__WHAT NEEDS TO BE DONE__
The data below holds a line containing "P 4.646 4.138 13.239" and a line containing "Zn 0 0 21.114"; please quote exactly those two lines and every line between them, and nothing else.

....

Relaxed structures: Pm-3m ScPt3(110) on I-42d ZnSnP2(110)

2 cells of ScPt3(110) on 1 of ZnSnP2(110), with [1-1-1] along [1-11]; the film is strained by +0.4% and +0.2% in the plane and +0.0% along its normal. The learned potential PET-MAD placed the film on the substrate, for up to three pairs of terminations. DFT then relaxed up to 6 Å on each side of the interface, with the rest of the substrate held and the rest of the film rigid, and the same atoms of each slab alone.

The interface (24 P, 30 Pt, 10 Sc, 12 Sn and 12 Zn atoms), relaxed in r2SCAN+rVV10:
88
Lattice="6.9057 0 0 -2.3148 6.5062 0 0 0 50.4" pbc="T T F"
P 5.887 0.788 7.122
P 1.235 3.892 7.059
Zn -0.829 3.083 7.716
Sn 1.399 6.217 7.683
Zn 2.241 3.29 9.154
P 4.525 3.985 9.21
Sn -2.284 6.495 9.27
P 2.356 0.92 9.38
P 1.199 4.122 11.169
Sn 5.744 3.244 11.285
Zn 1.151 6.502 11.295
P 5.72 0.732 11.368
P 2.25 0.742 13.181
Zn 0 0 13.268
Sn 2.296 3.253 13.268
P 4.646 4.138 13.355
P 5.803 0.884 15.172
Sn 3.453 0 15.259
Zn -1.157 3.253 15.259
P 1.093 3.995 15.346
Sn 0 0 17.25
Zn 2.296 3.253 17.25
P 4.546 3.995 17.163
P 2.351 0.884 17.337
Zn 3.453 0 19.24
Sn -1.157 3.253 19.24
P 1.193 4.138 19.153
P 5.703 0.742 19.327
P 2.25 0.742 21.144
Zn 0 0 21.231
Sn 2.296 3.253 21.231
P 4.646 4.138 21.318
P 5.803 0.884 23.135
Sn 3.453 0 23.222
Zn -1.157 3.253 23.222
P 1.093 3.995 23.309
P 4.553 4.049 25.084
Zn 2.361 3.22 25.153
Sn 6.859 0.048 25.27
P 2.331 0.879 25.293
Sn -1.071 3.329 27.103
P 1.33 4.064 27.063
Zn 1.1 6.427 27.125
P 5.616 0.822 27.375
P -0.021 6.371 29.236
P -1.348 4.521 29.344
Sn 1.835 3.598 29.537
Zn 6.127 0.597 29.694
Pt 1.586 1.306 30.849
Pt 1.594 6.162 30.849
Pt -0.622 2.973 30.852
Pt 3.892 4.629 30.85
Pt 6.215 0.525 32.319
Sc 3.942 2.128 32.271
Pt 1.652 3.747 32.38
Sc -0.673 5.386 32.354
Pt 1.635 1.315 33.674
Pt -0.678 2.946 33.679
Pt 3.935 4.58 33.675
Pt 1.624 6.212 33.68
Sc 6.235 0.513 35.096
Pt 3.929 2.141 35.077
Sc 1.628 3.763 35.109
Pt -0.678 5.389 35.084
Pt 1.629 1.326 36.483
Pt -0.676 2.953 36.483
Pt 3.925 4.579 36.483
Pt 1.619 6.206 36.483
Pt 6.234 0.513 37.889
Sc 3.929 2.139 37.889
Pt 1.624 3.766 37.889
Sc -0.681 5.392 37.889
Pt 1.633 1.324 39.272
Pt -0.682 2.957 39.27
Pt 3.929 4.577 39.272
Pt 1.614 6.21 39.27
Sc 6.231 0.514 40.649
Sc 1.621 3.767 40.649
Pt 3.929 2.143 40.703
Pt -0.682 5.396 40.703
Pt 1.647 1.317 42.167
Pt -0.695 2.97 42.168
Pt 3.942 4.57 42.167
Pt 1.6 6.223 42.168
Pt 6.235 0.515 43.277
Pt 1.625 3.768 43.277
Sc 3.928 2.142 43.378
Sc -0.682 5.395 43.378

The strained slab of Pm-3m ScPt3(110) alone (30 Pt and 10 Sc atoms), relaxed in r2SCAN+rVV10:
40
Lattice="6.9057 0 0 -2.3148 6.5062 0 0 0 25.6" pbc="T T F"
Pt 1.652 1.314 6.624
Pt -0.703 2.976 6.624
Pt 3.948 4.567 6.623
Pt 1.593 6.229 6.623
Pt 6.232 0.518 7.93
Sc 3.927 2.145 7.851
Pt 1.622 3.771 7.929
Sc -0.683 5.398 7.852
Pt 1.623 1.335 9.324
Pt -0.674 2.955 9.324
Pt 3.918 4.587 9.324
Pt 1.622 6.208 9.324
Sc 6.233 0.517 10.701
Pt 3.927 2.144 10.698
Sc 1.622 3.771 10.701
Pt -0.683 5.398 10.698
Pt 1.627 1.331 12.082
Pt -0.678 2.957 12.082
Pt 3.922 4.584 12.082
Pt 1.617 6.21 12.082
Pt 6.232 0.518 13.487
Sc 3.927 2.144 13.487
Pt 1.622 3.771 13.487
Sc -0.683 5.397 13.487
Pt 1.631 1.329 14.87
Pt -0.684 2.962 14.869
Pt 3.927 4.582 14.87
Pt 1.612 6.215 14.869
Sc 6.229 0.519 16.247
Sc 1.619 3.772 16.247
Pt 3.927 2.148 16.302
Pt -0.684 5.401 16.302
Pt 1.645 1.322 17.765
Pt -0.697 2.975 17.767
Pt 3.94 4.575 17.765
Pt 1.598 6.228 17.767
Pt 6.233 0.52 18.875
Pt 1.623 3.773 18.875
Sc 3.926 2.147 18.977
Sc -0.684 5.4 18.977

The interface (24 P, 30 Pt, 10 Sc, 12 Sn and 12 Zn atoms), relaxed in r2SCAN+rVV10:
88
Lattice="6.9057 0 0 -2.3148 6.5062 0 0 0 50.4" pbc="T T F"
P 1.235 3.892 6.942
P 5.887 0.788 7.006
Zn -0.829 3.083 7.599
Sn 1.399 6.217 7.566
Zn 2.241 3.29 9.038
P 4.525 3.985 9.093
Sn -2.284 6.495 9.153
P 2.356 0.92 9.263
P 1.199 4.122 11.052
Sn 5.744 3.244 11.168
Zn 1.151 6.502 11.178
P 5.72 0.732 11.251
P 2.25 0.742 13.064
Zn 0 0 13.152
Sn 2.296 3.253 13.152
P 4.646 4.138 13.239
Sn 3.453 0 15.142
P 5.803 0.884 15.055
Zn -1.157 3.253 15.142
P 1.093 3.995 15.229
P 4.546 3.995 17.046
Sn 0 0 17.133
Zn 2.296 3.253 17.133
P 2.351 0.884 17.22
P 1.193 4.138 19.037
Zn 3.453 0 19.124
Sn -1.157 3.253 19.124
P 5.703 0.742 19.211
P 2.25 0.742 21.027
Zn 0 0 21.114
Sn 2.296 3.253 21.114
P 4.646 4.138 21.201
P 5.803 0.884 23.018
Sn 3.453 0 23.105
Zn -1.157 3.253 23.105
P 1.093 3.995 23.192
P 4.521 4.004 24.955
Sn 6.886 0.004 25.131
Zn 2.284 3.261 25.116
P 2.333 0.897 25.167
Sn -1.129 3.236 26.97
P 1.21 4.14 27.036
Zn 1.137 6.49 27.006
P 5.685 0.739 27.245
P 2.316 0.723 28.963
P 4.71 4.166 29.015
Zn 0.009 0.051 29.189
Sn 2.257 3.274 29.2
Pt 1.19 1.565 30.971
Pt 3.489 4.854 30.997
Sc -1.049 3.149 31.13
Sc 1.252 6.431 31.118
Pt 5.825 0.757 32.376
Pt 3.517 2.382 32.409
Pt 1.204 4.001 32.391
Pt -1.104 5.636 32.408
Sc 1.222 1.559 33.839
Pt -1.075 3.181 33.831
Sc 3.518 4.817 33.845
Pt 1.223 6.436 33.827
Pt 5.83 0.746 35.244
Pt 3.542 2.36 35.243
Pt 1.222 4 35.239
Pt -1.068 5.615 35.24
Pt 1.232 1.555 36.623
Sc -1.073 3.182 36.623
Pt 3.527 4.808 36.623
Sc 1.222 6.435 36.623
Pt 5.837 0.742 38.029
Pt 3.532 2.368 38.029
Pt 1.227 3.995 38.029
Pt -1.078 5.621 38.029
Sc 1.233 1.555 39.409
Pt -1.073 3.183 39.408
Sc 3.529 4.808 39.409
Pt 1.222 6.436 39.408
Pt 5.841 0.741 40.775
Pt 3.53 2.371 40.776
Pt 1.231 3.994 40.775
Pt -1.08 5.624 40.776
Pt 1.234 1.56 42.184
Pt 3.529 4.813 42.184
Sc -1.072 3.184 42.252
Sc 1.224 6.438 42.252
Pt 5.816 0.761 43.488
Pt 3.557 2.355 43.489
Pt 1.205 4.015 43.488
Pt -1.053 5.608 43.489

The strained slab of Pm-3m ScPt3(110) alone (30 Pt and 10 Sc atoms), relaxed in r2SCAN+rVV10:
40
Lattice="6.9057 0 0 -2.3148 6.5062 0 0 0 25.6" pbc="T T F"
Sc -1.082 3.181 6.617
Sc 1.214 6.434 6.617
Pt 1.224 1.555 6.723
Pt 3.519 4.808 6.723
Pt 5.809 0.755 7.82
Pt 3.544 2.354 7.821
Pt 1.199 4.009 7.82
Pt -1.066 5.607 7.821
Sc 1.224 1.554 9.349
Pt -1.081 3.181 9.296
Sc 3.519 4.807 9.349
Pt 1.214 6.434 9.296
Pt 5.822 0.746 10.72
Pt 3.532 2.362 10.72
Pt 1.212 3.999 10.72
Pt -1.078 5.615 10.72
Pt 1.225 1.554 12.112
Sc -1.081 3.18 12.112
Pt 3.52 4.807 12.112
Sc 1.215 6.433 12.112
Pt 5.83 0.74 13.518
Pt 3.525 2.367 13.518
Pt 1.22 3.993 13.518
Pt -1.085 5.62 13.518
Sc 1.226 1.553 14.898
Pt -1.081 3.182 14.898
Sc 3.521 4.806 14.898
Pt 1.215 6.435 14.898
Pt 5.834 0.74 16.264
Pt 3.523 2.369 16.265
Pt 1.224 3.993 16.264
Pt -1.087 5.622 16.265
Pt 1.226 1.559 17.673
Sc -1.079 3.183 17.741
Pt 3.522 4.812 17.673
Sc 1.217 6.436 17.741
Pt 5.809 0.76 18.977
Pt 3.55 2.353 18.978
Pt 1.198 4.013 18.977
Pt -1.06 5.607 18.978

....

__OUTPUT OF THE TASK__
P 4.646 4.138 13.239
Sn 3.453 0 15.142
P 5.803 0.884 15.055
Zn -1.157 3.253 15.142
P 1.093 3.995 15.229
P 4.546 3.995 17.046
Sn 0 0 17.133
Zn 2.296 3.253 17.133
P 2.351 0.884 17.22
P 1.193 4.138 19.037
Zn 3.453 0 19.124
Sn -1.157 3.253 19.124
P 5.703 0.742 19.211
P 2.25 0.742 21.027
Zn 0 0 21.114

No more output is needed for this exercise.